== WHAT YOU ARE ASKED TO DO ==
Give back every line of the material below that has the string "dielectric".

== PROVIDED ENTRIES ==
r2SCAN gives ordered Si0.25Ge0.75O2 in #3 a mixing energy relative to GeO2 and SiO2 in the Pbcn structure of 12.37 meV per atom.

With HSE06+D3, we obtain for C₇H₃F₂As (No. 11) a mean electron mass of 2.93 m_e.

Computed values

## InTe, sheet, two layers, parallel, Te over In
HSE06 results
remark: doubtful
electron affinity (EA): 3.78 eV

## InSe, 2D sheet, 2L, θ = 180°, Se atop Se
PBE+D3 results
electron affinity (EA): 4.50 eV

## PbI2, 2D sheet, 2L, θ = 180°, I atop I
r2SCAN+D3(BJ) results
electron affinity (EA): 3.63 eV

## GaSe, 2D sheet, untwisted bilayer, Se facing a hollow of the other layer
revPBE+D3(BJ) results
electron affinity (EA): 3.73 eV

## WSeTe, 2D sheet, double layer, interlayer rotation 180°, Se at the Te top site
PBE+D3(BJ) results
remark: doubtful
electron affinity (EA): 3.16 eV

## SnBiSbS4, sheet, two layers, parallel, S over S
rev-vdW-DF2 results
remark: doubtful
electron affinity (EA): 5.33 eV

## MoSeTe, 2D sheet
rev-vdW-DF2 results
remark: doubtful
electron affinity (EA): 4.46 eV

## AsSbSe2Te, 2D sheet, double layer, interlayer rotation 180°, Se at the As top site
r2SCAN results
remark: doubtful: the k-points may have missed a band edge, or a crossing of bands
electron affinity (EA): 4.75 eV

* * *

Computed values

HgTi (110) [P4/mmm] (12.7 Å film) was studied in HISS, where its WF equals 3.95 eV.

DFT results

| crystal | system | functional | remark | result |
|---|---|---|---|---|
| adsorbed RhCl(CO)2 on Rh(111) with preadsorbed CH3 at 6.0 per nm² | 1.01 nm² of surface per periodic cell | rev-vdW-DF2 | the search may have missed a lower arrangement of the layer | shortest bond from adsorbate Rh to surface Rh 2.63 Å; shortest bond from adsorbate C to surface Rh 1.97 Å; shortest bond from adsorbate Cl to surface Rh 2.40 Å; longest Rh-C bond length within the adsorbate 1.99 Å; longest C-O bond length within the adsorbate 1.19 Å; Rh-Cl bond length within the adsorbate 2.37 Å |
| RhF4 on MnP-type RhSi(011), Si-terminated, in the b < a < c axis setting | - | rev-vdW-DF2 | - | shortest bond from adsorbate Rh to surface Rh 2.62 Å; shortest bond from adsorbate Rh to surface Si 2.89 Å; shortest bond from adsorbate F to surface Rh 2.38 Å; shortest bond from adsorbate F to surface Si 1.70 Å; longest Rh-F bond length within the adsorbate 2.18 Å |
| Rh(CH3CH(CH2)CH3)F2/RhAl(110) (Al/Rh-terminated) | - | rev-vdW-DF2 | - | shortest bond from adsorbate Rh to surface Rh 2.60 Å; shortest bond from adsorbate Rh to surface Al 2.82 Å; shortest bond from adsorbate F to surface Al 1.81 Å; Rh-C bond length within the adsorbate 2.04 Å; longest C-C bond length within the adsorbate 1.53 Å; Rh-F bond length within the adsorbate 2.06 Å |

---

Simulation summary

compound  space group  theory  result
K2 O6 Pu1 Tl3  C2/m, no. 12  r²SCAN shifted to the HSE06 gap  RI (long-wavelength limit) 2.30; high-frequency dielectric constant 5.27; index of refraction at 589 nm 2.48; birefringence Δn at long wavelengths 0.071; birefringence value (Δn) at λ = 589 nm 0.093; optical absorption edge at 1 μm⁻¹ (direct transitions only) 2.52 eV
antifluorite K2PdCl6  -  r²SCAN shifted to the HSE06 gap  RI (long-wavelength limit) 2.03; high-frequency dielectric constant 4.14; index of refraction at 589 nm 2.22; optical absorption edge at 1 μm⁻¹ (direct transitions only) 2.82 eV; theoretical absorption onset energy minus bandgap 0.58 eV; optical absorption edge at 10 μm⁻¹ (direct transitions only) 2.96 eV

== EXERCISE SOLUTION ==
K2 O6 Pu1 Tl3  C2/m, no. 12  r²SCAN shifted to the HSE06 gap  RI (long-wavelength limit) 2.30; high-frequency dielectric constant 5.27; index of refraction at 589 nm 2.48; birefringence Δn at long wavelengths 0.071; birefringence value (Δn) at λ = 589 nm 0.093; optical absorption edge at 1 μm⁻¹ (direct transitions only) 2.52 eV
antifluorite K2PdCl6  -  r²SCAN shifted to the HSE06 gap  RI (long-wavelength limit) 2.03; high-frequency dielectric constant 4.14; index of refraction at 589 nm 2.22; optical absorption edge at 1 μm⁻¹ (direct transitions only) 2.82 eV; theoretical absorption onset energy minus bandgap 0.58 eV; optical absorption edge at 10 μm⁻¹ (direct transitions only) 2.96 eV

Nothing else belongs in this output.